YOUR OBJECTIVE: Look through the entries below and extract exactly the lines from the one containing "Si 1.435 9.396 14.335" through the one containing "Si 0.815 1.979 17.439", ends included.

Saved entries

O 11.173 1.297 18.775
Si 6.238 3.446 19.085
Si 10.542 7.722 19.137
H 4.002 7.818 19.058
O 7.454 4.528 19.155
O 9.456 6.507 19.22
Si 7.888 6.081 19.435
O 5.658 9.766 19.485
Si 10.913 1.302 20.364
H 5.349 7.176 20.414
O 5.788 3.079 20.575
O 11.025 8.197 20.604
O 9.327 1.251 20.727
O 0.673 2.662 20.913
O 7.64 6.306 21.04
Si 5.577 10.377 20.974
O 0.679 10.828 20.965
O 4.596 0.761 21.116
O 3.251 2.965 21.332
O 7.037 10.906 21.382
Si 4.709 2.328 21.506
Si 10.903 9.48 21.578
O 1.638 5.014 21.657
Si 4.835 7.594 21.713
Si 8.556 0.283 21.782
Si 1.774 3.388 21.833
O 3.262 7.212 21.805
O 9.323 9.75 21.81
O 5.034 9.188 21.935
Si 2.415 6.081 22.591
Si 7.19 6.1 22.589
O 5.728 6.778 22.79
O 5.282 2.537 23.005
O 7.109 4.529 22.992
O 0.719 9.181 22.983
O 8.631 0.954 23.239
O 1.446 2.891 23.33
O 3.492 5.191 23.402
O 8.175 6.903 23.584
O 1.435 6.774 23.66
Si 6.256 3.476 23.892
H 1.92 3.261 24.079
Si 0.807 8.153 24.216
Si 8.097 1.165 24.737
O 7.202 2.509 24.765
O 10.265 7.807 24.84
O 5.37 4.326 24.941
Si 3.95 5.074 24.934
Si 8.798 7.211 25.041
O 7.231 10.745 25.177
O 1.686 8.835 25.365
O 2.777 4.16 25.585
O 4.056 6.523 25.617
O 9.375 1.405 25.696
O 8.834 5.788 25.819
O 8.004 8.322 25.918
O 5.487 8.766 25.97
Si 6.925 9.502 26.175
O 0.794 2.637 26.404
H 3.03 10.706 26.371
Si 4.584 7.616 26.685
Si 2.285 9.492 26.713
Si 10.186 2.178 26.854
Si 2.058 3.519 26.878
O 9.396 3.548 27.234
Si 9.017 5.126 27.279
O 3.307 8.373 27.332
O 3.138 2.576 27.611
O 5.31 4.113 27.682
O 6.943 10.142 27.672
O 1.64 4.729 27.849
O 5.45 6.789 27.784
O 1.102 9.887 27.751
O 5.393 1.415 27.997
O 10.202 5.968 28.015
O 10.357 1.112 28.064
O 7.632 5.29 28.083
Si 4.59 2.785 28.28
Si 6.054 5.399 28.354
Si 6.179 0.201 28.738
Si 0.618 5.482 28.84
Si 11.053 10.716 28.778
O 9.957 9.709 29.426
O 1.426 6.691 29.537
H 7.716 7.301 29.589
O 5.13 10.175 29.565
O 7.245 0.912 29.713
O 4.435 3.092 29.862
O 10.974 4.418 29.919
H 2.37 2.408 30.018
O 5.792 5.329 29.956
O 1.01 0.33 30.054

A reaction's end (Ge20H8O68Si113), relaxed in r2SCAN:
209
Lattice="10.8886 0 0 0 10.8886 0 0.5327 0.1803 30.2467" pbc="T T T"
O 2.828 8.199 0.144
O 8.338 2.712 0.239
Si 4.403 4.123 0.613
Si 1.667 7.108 0.588
Si 3.952 9.32 0.618
Si 1.298 1.28 0.697
Si 9.154 9.114 0.735
Si 7.257 1.571 0.751
Si 9.454 3.786 0.817
Si 7.466 7.385 0.756
Si 2.819 5.417 1.839
Si 5.591 8.204 1.939
Si 2.84 0.038 1.962
Si 5.683 2.773 2.035
Si 8.332 5.526 1.959
Si 0.104 8.207 1.96
Si 8.296 10.853 2.088
Si 0.058 2.611 2.16
Si 4.225 1.402 3.319
Si 1.51 4.069 3.312
Si 4.213 6.774 3.255
Si 1.481 9.553 3.338
Si 7.005 4.149 3.386
Si 9.71 6.805 3.372
Si 6.861 9.55 3.406
Si 9.624 1.281 3.508
Si 2.882 2.755 4.707
Ge 5.541 5.441 4.739
Si 2.878 8.167 4.653
Si 8.303 8.182 4.71
Si 8.316 2.752 4.773
Ge 0.146 5.405 4.758
Ge 0.13 10.819 4.834
Ge 5.515 10.907 4.789
Ge 1.544 6.826 6.131
Ge 6.95 6.831 6.148
Si 4.161 9.492 6.144
Ge 1.526 1.388 6.151
Ge 6.94 1.403 6.177
Si 4.198 4.071 6.154
Si 9.667 4.051 6.18
Si 9.619 9.472 6.189
Si 2.875 5.434 7.544
Si 8.306 5.418 7.527
Si 11.008 8.144 7.533
Si 5.546 8.18 7.537
Si 2.847 10.862 7.537
Si 8.299 10.874 7.55
Si 5.552 2.747 7.552
Si 11.018 2.713 7.562
Si 4.19 1.368 8.877
Si 9.643 1.354 8.927
Si 1.52 4.054 8.9
Si 6.951 4.069 8.909
Si 4.207 6.812 8.924
Si 9.656 6.78 8.887
Si 1.479 9.501 8.897
Si 6.924 9.52 8.902
Si 8.3 8.145 10.234
Si 2.884 2.72 10.282
Si 8.298 2.726 10.303
Ge 5.575 5.418 10.311
Ge 11.007 5.388 10.276
Si 2.845 8.181 10.289
Ge 10.994 10.839 10.315
Ge 5.529 10.894 10.276
Ge 1.538 1.349 11.697
Ge 6.893 1.391 11.722
Si 4.22 4.039 11.717
Si 9.657 4.047 11.708
Ge 1.505 6.773 11.695
Ge 6.982 6.813 11.717
Si 9.594 9.45 11.674
Si 4.171 9.546 11.687
Si 10.924 8.074 13.048
Si 5.559 8.223 13.013
Si 8.215 10.794 13.019
Si 11.032 2.699 13.054
Si 2.913 5.413 13.083
Si 8.341 5.405 13.115
Si 2.866 10.871 13.147
Si 5.534 2.744 13.192
Si 9.605 1.268 14.266
Si 1.435 9.396 14.335
Si 1.542 4.04 14.411
Si 4.274 6.872 14.386
Si 6.985 4.104 14.519
Si 6.862 9.505 14.476
Si 4.19 1.361 14.597
Si 9.62 6.774 14.552
Si 10.9 10.719 15.581
Si 8.363 2.612 15.73
Si 2.819 8.127 15.738
Ge 11.091 5.384 15.848
Ge 5.789 5.731 15.844
Si 3.011 2.935 15.922
Si 8.211 8.178 15.877
Ge 5.561 10.861 15.998
O 1.076 0.842 16.315
Si 10.077 3.581 16.99
Si 4.236 4.542 17.025
Si 1.845 6.524 17.144
Si 9.433 9.709 17.095
Si 7.317 1.109 17.205
Si 3.957 9.52 17.213
Si 0.815 1.979 17.439
O 2.32 2.603 17.434
O 3.075 5.551 17.65
Ge 6.864 7.143 17.62
O 8.413 10.868 17.676
H 2.998 10.461 17.858
O 5.101 3.851 18.22
H 9.674 3.931 18.364
O 10.073 8.935 18.392
O 6.882 1.94 18.542
O 1.181 7.169 18.488
O 11.212 1.206 18.77
Si 5.251 8.486 18.866
Si 6.361 3.367 19.099
O 9.65 6.391 19.15
O 7.584 4.44 19.156
Si 10.688 7.651 19.174
Si 8.077 5.986 19.386
O 5.979 9.88 19.472
H 3.84 5.456 19.873
H 4.369 5.23 20.338
Si 10.923 1.284 20.352
O 5.807 3.175 20.59
O 9.334 1.247 20.718
O 11.053 8.157 20.669
O 0.665 2.671 20.859
Si 5.661 10.483 20.949
O 4.638 0.84 20.964
O 7.898 6.28 20.985
O 0.69 10.823 20.983
Si 4.637 7.781 21.156
O 3.233 2.987 21.262
Si 4.699 2.38 21.453
O 3.114 7.328 21.533
O 7.031 0.13 21.588
O 1.637 5.048 21.555
Si 10.909 9.478 21.598
Si 8.6 0.313 21.831
Si 1.76 3.427 21.766
O 4.963 9.267 21.776
O 9.318 9.749 21.798
O 5.593 6.738 21.957
Si 7.038 6.14 22.356
Si 2.417 6.168 22.432
O 6.943 4.594 22.847
O 5.212 2.538 22.981
O 0.722 9.238 23.025
O 8.788 0.983 23.282
O 1.438 2.962 23.275
O 3.547 5.347 23.265
O 1.447 6.8 23.551
O 7.654 6.997 23.59
Si 6.194 3.524 23.814
H 1.879 3.382 24.022
Si 0.666 8.078 24.144
O 10.038 7.645 24.412
O 7.225 2.6 24.645
Si 8.108 1.244 24.717
Si 3.918 5.173 24.823
O 5.309 4.362 24.882
Si 8.578 7.226 24.903
O 7.194 10.844 25.132
O 2.706 4.295 25.472
O 4.067 6.615 25.521
O 1.316 8.602 25.511
O 8.683 5.833 25.741
O 9.324 1.471 25.756
O 8.009 8.418 25.856
O 5.474 8.848 25.933
H 2.787 10.603 26.017
Si 6.912 9.587 26.127
O 0.763 2.739 26.366
Si 4.56 7.691 26.626
Si 2.127 9.445 26.629
Si 2.045 3.625 26.794
Si 10.169 2.272 26.868
O 9.36 3.641 27.216
Si 8.971 5.221 27.215
O 3.258 8.434 27.247
O 3.152 2.68 27.49
O 5.34 4.172 27.635
O 6.947 10.207 27.632
O 5.405 6.856 27.742
O 1.65 4.82 27.799
O 1.095 9.975 27.763
O 10.2 6.062 27.889
O 5.368 1.46 27.959
O 10.38 1.224 28.095
O 7.624 5.407 28.081
Si 4.586 2.851 28.214
Si 6.035 5.477 28.323
Si 6.164 0.25 28.703
Si 0.588 5.561 28.764
Si 11.033 10.789 28.787
O 9.919 9.775 29.403
O 1.384 6.761 29.499
O 5.122 10.203 29.524
H 7.709 7.34 29.568
O 7.229 0.957 29.685
O 4.409 3.151 29.8
O 10.913 4.484 29.823
O 5.757 5.394 29.926
H 2.358 2.403 29.953
O 0.978 0.345 30.095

ANSWER FOR THE TASK:
Si 1.435 9.396 14.335
Si 1.542 4.04 14.411
Si 4.274 6.872 14.386
Si 6.985 4.104 14.519
Si 6.862 9.505 14.476
Si 4.19 1.361 14.597
Si 9.62 6.774 14.552
Si 10.9 10.719 15.581
Si 8.363 2.612 15.73
Si 2.819 8.127 15.738
Ge 11.091 5.384 15.848
Ge 5.789 5.731 15.844
Si 3.011 2.935 15.922
Si 8.211 8.178 15.877
Ge 5.561 10.861 15.998
O 1.076 0.842 16.315
Si 10.077 3.581 16.99
Si 4.236 4.542 17.025
Si 1.845 6.524 17.144
Si 9.433 9.709 17.095
Si 7.317 1.109 17.205
Si 3.957 9.52 17.213
Si 0.815 1.979 17.439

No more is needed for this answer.